**To do**.
Scan the records below and say how many lines include the word "₅Pb₀", giving no other text.

**Data for this task**.
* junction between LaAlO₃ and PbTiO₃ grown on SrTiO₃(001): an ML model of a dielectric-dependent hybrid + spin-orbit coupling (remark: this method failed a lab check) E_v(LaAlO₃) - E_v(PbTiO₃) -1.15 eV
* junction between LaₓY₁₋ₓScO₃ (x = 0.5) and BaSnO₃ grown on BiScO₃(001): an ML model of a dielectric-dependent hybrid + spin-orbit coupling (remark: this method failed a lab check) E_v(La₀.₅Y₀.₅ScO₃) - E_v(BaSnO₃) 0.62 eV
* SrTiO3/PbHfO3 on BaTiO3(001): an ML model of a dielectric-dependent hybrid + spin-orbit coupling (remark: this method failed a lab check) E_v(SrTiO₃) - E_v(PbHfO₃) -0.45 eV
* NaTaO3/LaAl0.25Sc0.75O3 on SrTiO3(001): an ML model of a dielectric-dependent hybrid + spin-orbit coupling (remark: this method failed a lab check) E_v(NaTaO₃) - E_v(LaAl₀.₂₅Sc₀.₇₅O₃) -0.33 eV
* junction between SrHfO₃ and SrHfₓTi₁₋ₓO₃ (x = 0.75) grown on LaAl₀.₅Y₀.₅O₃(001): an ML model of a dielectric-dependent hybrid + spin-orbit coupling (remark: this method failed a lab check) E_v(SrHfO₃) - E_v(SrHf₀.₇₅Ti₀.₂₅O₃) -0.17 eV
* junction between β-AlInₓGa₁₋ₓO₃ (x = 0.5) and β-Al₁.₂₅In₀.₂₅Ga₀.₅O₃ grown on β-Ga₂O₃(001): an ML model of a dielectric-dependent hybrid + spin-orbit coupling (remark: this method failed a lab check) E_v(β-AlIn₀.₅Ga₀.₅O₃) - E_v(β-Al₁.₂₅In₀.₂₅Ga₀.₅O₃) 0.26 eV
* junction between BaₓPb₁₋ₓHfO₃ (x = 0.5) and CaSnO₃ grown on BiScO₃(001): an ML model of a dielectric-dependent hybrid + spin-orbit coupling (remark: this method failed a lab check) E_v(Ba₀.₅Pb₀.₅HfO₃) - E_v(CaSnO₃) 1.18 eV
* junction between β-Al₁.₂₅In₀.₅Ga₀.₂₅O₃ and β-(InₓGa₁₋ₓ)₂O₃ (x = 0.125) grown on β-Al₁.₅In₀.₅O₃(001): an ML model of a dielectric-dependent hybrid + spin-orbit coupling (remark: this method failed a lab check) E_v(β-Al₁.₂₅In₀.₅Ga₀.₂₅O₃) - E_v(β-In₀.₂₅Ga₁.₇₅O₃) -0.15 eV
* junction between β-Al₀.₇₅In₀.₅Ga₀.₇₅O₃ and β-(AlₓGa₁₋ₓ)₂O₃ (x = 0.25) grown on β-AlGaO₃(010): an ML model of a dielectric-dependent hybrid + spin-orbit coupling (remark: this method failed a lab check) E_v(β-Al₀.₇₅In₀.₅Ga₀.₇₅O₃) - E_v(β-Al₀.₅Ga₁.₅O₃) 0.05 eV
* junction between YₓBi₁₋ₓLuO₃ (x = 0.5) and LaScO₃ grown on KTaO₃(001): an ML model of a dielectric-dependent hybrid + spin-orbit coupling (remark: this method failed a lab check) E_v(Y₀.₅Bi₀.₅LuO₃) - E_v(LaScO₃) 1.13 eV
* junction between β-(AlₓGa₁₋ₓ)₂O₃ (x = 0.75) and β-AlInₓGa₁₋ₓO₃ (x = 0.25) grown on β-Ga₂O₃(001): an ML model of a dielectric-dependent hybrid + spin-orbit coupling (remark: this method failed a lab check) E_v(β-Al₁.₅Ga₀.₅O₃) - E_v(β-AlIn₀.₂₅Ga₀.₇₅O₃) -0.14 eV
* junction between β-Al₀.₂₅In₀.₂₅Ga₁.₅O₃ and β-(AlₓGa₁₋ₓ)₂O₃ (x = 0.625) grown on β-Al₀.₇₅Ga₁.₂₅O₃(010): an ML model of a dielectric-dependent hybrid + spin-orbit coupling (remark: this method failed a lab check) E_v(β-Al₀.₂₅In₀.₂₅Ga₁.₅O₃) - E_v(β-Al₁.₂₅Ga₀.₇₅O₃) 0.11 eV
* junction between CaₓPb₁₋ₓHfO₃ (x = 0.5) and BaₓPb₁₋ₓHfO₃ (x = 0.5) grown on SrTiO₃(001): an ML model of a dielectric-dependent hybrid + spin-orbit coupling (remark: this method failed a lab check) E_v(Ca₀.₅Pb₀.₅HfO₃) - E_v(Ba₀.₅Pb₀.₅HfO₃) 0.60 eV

==

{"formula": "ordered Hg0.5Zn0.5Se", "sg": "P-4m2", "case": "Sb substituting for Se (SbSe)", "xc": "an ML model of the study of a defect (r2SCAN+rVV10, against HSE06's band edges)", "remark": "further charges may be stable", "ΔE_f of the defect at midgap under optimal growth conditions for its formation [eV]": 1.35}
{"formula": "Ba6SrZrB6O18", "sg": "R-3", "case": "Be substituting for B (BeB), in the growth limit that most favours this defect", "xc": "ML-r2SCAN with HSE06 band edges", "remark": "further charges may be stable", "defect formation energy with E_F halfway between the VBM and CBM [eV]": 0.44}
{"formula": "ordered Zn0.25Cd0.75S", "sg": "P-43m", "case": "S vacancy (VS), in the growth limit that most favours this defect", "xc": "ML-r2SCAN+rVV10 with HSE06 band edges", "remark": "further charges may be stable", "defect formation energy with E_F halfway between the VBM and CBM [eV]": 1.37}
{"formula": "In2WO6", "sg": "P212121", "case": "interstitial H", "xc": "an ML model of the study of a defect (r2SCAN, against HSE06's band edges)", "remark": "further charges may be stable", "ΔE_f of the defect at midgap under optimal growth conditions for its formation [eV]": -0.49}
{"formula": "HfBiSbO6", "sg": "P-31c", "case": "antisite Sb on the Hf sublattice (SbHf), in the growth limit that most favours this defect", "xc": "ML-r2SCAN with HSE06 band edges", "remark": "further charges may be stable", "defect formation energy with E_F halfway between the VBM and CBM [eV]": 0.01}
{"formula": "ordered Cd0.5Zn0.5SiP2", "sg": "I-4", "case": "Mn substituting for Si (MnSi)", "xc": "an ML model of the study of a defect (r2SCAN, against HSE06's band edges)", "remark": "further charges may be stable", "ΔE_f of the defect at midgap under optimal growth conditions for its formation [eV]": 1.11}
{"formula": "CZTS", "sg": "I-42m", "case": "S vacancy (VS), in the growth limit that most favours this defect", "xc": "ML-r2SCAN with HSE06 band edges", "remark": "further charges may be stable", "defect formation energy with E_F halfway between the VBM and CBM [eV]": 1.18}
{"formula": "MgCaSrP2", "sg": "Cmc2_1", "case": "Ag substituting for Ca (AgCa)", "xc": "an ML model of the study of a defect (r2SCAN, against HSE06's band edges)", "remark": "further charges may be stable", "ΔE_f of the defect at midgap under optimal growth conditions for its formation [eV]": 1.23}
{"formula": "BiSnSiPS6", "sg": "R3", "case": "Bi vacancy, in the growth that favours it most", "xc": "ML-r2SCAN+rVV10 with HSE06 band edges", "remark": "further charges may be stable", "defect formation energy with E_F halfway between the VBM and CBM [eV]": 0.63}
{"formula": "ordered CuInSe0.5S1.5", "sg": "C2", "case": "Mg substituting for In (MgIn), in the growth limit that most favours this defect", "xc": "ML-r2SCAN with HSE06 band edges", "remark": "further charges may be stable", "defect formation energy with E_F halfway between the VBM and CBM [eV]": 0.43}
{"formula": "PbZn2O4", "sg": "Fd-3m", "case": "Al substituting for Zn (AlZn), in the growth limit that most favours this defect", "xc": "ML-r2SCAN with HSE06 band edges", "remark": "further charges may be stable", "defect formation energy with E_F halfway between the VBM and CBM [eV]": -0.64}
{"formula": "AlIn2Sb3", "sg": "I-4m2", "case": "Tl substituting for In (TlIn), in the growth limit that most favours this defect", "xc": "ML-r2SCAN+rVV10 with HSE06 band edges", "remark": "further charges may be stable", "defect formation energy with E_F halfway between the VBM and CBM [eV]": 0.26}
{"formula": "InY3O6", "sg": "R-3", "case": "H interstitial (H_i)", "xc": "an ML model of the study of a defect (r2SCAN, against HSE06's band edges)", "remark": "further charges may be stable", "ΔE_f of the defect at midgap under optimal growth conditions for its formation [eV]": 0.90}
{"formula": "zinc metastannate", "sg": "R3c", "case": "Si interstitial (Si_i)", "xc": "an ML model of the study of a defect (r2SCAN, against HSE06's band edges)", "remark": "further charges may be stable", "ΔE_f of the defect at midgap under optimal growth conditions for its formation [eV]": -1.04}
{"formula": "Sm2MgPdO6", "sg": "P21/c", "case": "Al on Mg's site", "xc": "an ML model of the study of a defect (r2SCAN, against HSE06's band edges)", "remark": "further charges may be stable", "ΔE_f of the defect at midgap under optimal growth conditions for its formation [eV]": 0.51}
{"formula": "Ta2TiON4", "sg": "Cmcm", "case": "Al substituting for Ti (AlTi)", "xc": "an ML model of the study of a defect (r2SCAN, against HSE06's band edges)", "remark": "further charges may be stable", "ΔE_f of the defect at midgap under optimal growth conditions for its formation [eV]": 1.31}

**Solution**.
2